-- WORK ORDER --
After locating the line with "vdW-DF3-opt1 gives vanadium" in the data that follows, return it and every later line exactly, up to and including the line with "v2-sregTM predicts that".

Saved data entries
Calculated properties

r²SCAN-L gives the (010) surface of CsGaCl3 in P-1 (19.9 Å film) a conduction band minimum below the vacuum level of 1.85 eV.
rVV10 gives a neutral P_Se center (6-fold site) in Zr5P2Se4 in C2/m (33-atom host supercell) an electronic DOS in a window of about ±0.4 eV centered on the Fermi energy of 0.403 states/eV per atom.
HSE06 hybrid DFT gives the (010) surface of GdTaO4 in P2/c (10.9 Å film) (remark: doubtful: the k-points may have missed a band edge, or a crossing of bands) a calculated VBM–CBM gap of 5.70 eV.
r2SCAN meta-GGA gives vanadium substituting for Nb in NbPd2Al3 in P4/mmm (1 of 4 replaced) a unit-cell edge length a of 2.925 angstrom, a lattice parameter c of 10.40 angstrom, an avg. dopant–NN distance (12 neighbors) of 2.848 angstrom and a change in average atomic volume of -1.194 %.
r2SCAN meta-GGA predicts that a neutral In vacancy in In2Al5Sb7 in I-4m2 (28-atom cell, from the pure elements) has a defect formation energy of 2.99 eV.
DFT (PBEsol) predicts that a (110)-oriented surface of Ca5Mg in P4/mmm (t_film = 8.4 Å) has a work function of 2.86 eV.
vdW-DF3-opt1 gives vanadium substituting for Mo in MoPt2Si3 in Pmc21 (1 of 4 replaced) an electronic DOS in a window of about ±0.4 eV centered on the Fermi energy of 0.216 states/eV per atom.
HSEsol predicts that Y2Ga2Se in R-3m has an electronic DOS in a window of about ±0.4 eV centered on the Fermi energy of 0.187 states/eV per atom.
r²SCAN+rVV10 gives Y2Ni2Te in P-6m2 an electronic DOS in a window of about ±0.2 eV centered on the Fermi energy of 1.095 states/eV per atom.
CAM-B3LYP predicts that M-type LuTaO4 in C2/c has a calculated maximum bandgap in the neighbourhood of the Fermi energy of 8.954 eV and a calculated HOMO-LUMO energy gap ΔE_HL of 8.954 eV.
HSE06 hybrid DFT gives a Ga_Si center (6-fold site) in Zr10Si7 in P-31m (1 of 21 replaced) a ΔE_sub of 1.12 eV.
DSH predicts that a neutral Va_P center in Y3PO3 in P-1 (28-atom host supercell) (remark: doubtful) has a M_tot per cell of 0.500 μ_B and a maximum atom-resolved spin moment of 0.027 μ_B.
v2-sregTM predicts that Ta9Nb2 in C2/m has an electronic DOS in a window of about ±0.4 eV centered on the Fermi energy of 1.339 states/eV per atom.
HSE06 hybrid DFT predicts that a (001)-oriented surface of Ti2TaMo6 in C2/m (t_film = 8.2 Å) (remark: doubtful: it includes the strain energy of another functional's geometry) has a surface energy per unit area of 3.03 J m-2.
MACE-MPA-0 (machine-learned potential) gives Bi3SbAs4Se4 in Cm (remark: doubtful: it includes the strain energy of another functional's geometry) a ΔE_mix vs. C2/m BiAsSe and C2/m SbAsSe of 0.213 meV/atom.
PET-MAD-S 1.6 (machine-learned potential) gives Mg2Pb3S3Se2 in R-3m an elastic stiffness coefficient c44 of 39.38 GPa, a Poisson's ratio from the Hill-averaged bulk and shear moduli of 0.279, a v_L (polycrystal) of 3.943 km s⁻¹, a transverse sound velocity v_t of the polycrystalline aggregate of 2.183 km s⁻¹ and a Debye temperature Θ_D from the average sound velocity of 250.6 K.
vdW-DF2 gives the (100) surface of V7Ru in I4/mmm (4.2 Å film) (remark: doubtful: it includes the strain energy of another functional's geometry) a surface energy per unit area of 2.26 J m-2.
r2SCAN meta-GGA gives Pb3Sn2Se5 in Immm a cell volume per atom of 28.6 A^3/atom.
rMS-RPBEl predicts that a neutral Hf vacancy in HfTa2MoC4 in I-4m2 (32-atom cell, from the pure elements) (remark: doubtful: it includes the strain energy of another functional's geometry) has a defect formation energy of 4.69 eV.
r2SCAN meta-GGA predicts that a (100)-oriented surface of Rh2PtIn in I4/mmm (t_film = 4.0 Å) has a work function of 4.77 eV.
DFT-LDA gives an I_Te center (site 3 of 6) in CdZn3STe3 in Pm (1 of 12 replaced) a ΔE_sub of 0.63 eV.
HSE06 hybrid DFT predicts that the (001) surface of TiMoSi4 in C2/m (14.1 Å film) has a work function of 4.32 eV.
r²SCAN-L predicts that a (11-20)-oriented surface of NiTeS2 in R-3m (t_film = 5.1 Å) has a calculated VBM–CBM gap of 0.00 eV.
r2SCAN meta-GGA gives Ti2ZnN in Cmcm an electronic DOS in a window of about ±0.2 eV centered on the Fermi energy of 0.526 states/eV per atom.
HSE06 hybrid DFT gives a (110) film of MgTaPt2 (about 12 Å thick, with Zn for the outermost Mg) an electronic DOS in a window of about ±0.2 eV centered on the Fermi energy of 0.470 states/eV per atom.
r2SCAN meta-GGA gives a Sn_Ga center (site 2 of 2) in Sc5Ga3N8 in P2/m (1 of 6 replaced) a ΔE_sub of 1.67 eV.
r2SCAN meta-GGA gives MgRh2Bi4 in R-3m a unit-cell edge length a of 4.519 angstrom and a lattice parameter c of 29.01 angstrom.
DFT (PBEsol) gives a Se_I center (5-fold site) in Li2MgI4 in Cmmm (1 of 16 replaced) a M_tot per cell of 0.994 μ_B and a maximum atom-resolved spin moment of 0.335 μ_B.
r2SCAN meta-GGA predicts that a (001)-oriented film of Hf2CoNi6 (roughly 12 angstroms thick, using the ordered phase's crystallographic axes) has a magnetic moment per atom of 0.25 Bohr magnetons per atom.
WC gives NbMoN in P3m1 an electronic DOS in a window of about ±0.2 eV centered on the Fermi energy of 0.645 states/eV per atom and a mean magnitude of the group velocity on the Fermi surface of 5.484 10⁵ m/s.
DFT (PBEsol) gives Cs3Ca3SeI8 in P1 (pair in the close arrangement) a calculated maximum bandgap in the neighbourhood of the Fermi energy of 1.950 eV and a calculated HOMO-LUMO energy gap ΔE_HL of 1.950 eV.
HSE06 hybrid DFT gives a neutral H interstitial in BaSbAs2 in C2/m (32-atom cell) an electronic DOS in a window of about ±0.4 eV centered on the Fermi energy of 0.213 states/eV per atom.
Calculated properties

clean TiN(100), full inhibitor layer of imidazole (bound by imidazole → C3H3N2* + ½ H2), inhibitor coverage 3.9 nm⁻² (molecules), 1.78 nm² cell by RPBE//r2SCAN+rVV10 (remark: r2SCAN+rVV10 missed its lab check on layers' densities and losses) → total reaction energy of the layer divided by its number of molecules 0.20 eV, ΔE for re-adding the most weakly bound molecule to the layer 0.63 eV
aqueous cleavage of the Al-N bond of [Al(OH)3-NH2]⁻ (a cluster model of AlN in an alkali) by water, hydrolysis in pure water, 3 additional explicit water molecules by DLPNO-CCSD(T)/CBS//B3LYP-D4 plus ωB97M-V/SMD solvation (remark: this method missed its lab check; the change with temperature is unreliable; the metal has fewer neighbors than in many solids, so may react far more easily than its film; the metal may hold too few waters; ωB97M-V's barriers on metals are below measured ones) → log10 of the per-bond transition state theory rate in s⁻¹ at 80 °C in pure H2O 12.5, log10 of the per-bond transition state theory rate in s⁻¹ at 160 °C in pure H2O 12.8
thermal Rh ALD recipe on Rh(111) with a Rh(HFAC)(CO)₂ dose, then a dose of O₃, then one of H₂, doses: 10 Pa for 2 s then 100 Pa for 10 s then 100 Pa for 10 s, with 5 s purges, hfac: hexafluoroacetylacetonate by a mean-field microkinetic model on r2SCAN+rVV10//rev-vdW-DF2 (worse than guessing on published processes) (remark: this model missed its lab check; the model has no sink for the precursor's carbon, so any that stays limits growth; no sign that the precursor is stable; the slab's lower magnetic state isn't used) → maximum ALD window temperature in a 50–400 °C scan 400 °C
gas-phase reaction AlCl2(OMe) → AlCl(OMe) + Cl by PBE0-D3(BJ) (remark: not checked against measurements) → bond strength as the dissociation enthalpy at T = 298 K 475.6 kJ/mol, ΔS of reaction at T = 298 K and p = 1 bar 135 J/(mol K)
monolayer SnTe (SnS type), +4% isotropic in-plane strain, all dipoles reversed in unison, cell fixed along the path by PBEsol (remark: not checked against measurements) → ferroelectric switching barrier 3.89 meV per 4-atom cell
low-density amorphous InGaZnO₄ (5.24 g/cm³), O atom (bonded to 1 In and 2 Ga; 3.96 Å from the defect) at an O vacancy holding two H (charge +2; as one H on metal and a hydroxyl; the missing O was bonded to 2 Ga and 1 Zn; nearest metals Ga at 1.9 Å, Ga at 1.9 Å, Zn at 2.6 Å, In at 3.6 Å and Ga at 3.8 Å) by LAK on r2SCAN geometries (remark: such values missed their lab check; a learned potential made the glass) → ¹⁷O quadrupole coupling constant (C_Q) 5.07 MHz
In-Ga-Zn oxide (amorphous, 3:1:1 metal atomic ratio), Zn atom (neighbours O at 1.88, 1.95 and 1.97 Å; H at 1.68 Å; nearest metal Zn at 2.88 Å; 1.68 Å from the defect) at an O vacancy holding one H (charge -1; as H on metal; the missing O was bonded to 3 In; nearest metals In at 1.8 Å, In at 2.0 Å, In at 2.5 Å, Zn at 2.6 Å and In at 3.6 Å) by HSE06 ΔSCF on r2SCAN geometries (remark: not checked against measurements; a learned potential made the glass; metals trap two of the electrons, and in HSE06 such forms are almost never as stable as charge +1; without the cell's charged background, about 0.2 eV higher per unit of positive charge) → Zn 2p core-level binding energy shift relative to the Zn average in the defect-free film -0.35 eV
(2×1) oxygen-covered Mo(110) surface at half-monolayer coverage in threefold sites, reaction WF6 → WF5* + F* (dissociative adsorption), 1.12 nm² supercell by r2SCAN+rVV10 → ZPE contribution to the adsorption energy of the precursor state before reaction 0.03 eV
H-covered Ge(111), reaction BCl3(g) + H* → BCl2* + HCl(g) (exchange with a surface group; the two bonds swap partners) at a surface Ge atom, 1.25 nm² cell by transition-state theory on rev-vdW-DF2//r2SCAN+rVV10 (remark: not checked against measurements) → lg(r/s⁻¹) per free surface site, gas → TS, 1 Torr, 300 °C -7.5, lg(r/s⁻¹) per free surface site, gas → TS, 1 Torr, 400 °C -6.1, lg(r/s⁻¹) per free surface site, gas → TS, 1 Torr, 500 °C -4.9, log10 of the rate constant in s⁻¹ from the adsorbed state at 300 °C 1.8, log10 of the rate constant in s⁻¹ from the adsorbed state at 400 °C 3.4, log10 of the rate constant in s⁻¹ from the adsorbed state at 500 °C 4.7
CHCHCHCHCHCH* → 2 CHCHCH* on Cu(111) by non-spin-polarized r2SCAN+rVV10//rev-vdW-DF2 in VASP (remark: the same calculation in rev-vdW-DF2 missed its lab check; these minima needn't be the lowest) → ΔE‡_fwd relative to the local minimum adjoining the TS on the reactant side 0.749 eV, reverse barrier from the local minimum just after the transition state 0.100 eV
alpha-quartz SiO₂ in P3₂21, No. 154, C atom occupying an O lattice site complexed with a C atom occupying a Si lattice site, charge +1, spin 1/2, about C1 symmetry, nucleus: Si with 4 O at 1.59 to 1.70 Å, 4.01 Å from the atom with the most spin by HSE06 → atomic spin population (Voronoi partitioning) 0.003 electrons, s-projected spin magnetization within the atom's PAW sphere 0.001 electrons, PAW-sphere p spin population of the atom 0.001 electrons, Nd↑ − Nd↓ in the atom's PAW sphere 0.001 electrons
In-Ga-Zn oxide (amorphous, 4:2:3 metal atomic ratio), O atom (bonded to 1 In and 2 Zn; to 1 In and 3 Zn without the defect; 3.32 Å from the defect) at an O vacancy (charge +2; the missing O was bonded to 1 In, 1 Ga and 1 Zn; nearest metals Zn at 2.0 Å, Ga at 2.5 Å, In at 2.5 Å, Zn at 3.2 Å and Ga at 3.6 Å) by r2SCAN (remark: such values missed their lab check; a learned potential made the glass; the sign means little, as η is near 1) → ¹⁷O quadrupole coupling constant (C_Q) 3.72 MHz, asymmetry parameter η of the electric field gradient tensor 0.97
a shorted capacitor of wurtzite Al0.86Sc0.14N (0001) between Pt(111) electrodes, 8 cation planes thick, ordered alloy with zigzag chains of the rarer cation, fcc Pt strained to fit the film, abrupt single-domain model by r2SCAN+rVV10 (remark: not checked against measurements) → lower principal misfit strain in the electrode fitted to the film (+ tensile, − compressive) 0.3 %, electrode ε1 (higher principal value, matched to film, tensile +) 0.6 %
polar orthorhombic (Pca21) HfO₂ with Mg on 3.12% of the cation sites and compensating vacancies on 1.56% of the O sites, lattice-matched to the polar phase's (001) plane under +3% biaxial strain, own minimum-energy orientation, cation disorder from a single Hf₃₁MgO₆₃ SQS by LDA (remark: not checked against measurements) → energy relative to the polar o-phase (Pca2_1) film -24.4 meV per formula unit
rhombohedral NbKO₃ by PBEsol (remark: the same calculation in r2SCAN+rVV10 missed its lab check; the cell is polar, so this may be a frozen ferroelectric's response; one mode may be slightly unstable) → static dielectric constant ε0 (at 0 K) 45.4
In-Ga-Zn oxide (amorphous, 4:1:1 metal atomic ratio), O atom (bonded to 3 In and 1 Zn; 3.56 Å from the defect) at interstitial H (charge -1; as a hydroxyl; nearest metals In at 2.5 Å, Zn at 2.6 Å, In at 2.7 Å, In at 2.7 Å and In at 3.0 Å) by HSE06 on r2SCAN geometries (remark: such values missed their lab check; a learned potential made the glass; it may ionize in a larger cell; metals trap two of the electrons, and in HSE06 such forms are almost never as stable as charge +1) → ¹⁷O quadrupole coupling constant (C_Q) -1.24 MHz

-- ANSWER TO THE EXERCISE --
vdW-DF3-opt1 gives vanadium substituting for Mo in MoPt2Si3 in Pmc21 (1 of 4 replaced) an electronic DOS in a window of about ±0.4 eV centered on the Fermi energy of 0.216 states/eV per atom.
HSEsol predicts that Y2Ga2Se in R-3m has an electronic DOS in a window of about ±0.4 eV centered on the Fermi energy of 0.187 states/eV per atom.
r²SCAN+rVV10 gives Y2Ni2Te in P-6m2 an electronic DOS in a window of about ±0.2 eV centered on the Fermi energy of 1.095 states/eV per atom.
CAM-B3LYP predicts that M-type LuTaO4 in C2/c has a calculated maximum bandgap in the neighbourhood of the Fermi energy of 8.954 eV and a calculated HOMO-LUMO energy gap ΔE_HL of 8.954 eV.
HSE06 hybrid DFT gives a Ga_Si center (6-fold site) in Zr10Si7 in P-31m (1 of 21 replaced) a ΔE_sub of 1.12 eV.
DSH predicts that a neutral Va_P center in Y3PO3 in P-1 (28-atom host supercell) (remark: doubtful) has a M_tot per cell of 0.500 μ_B and a maximum atom-resolved spin moment of 0.027 μ_B.
v2-sregTM predicts that Ta9Nb2 in C2/m has an electronic DOS in a window of about ±0.4 eV centered on the Fermi energy of 1.339 states/eV per atom.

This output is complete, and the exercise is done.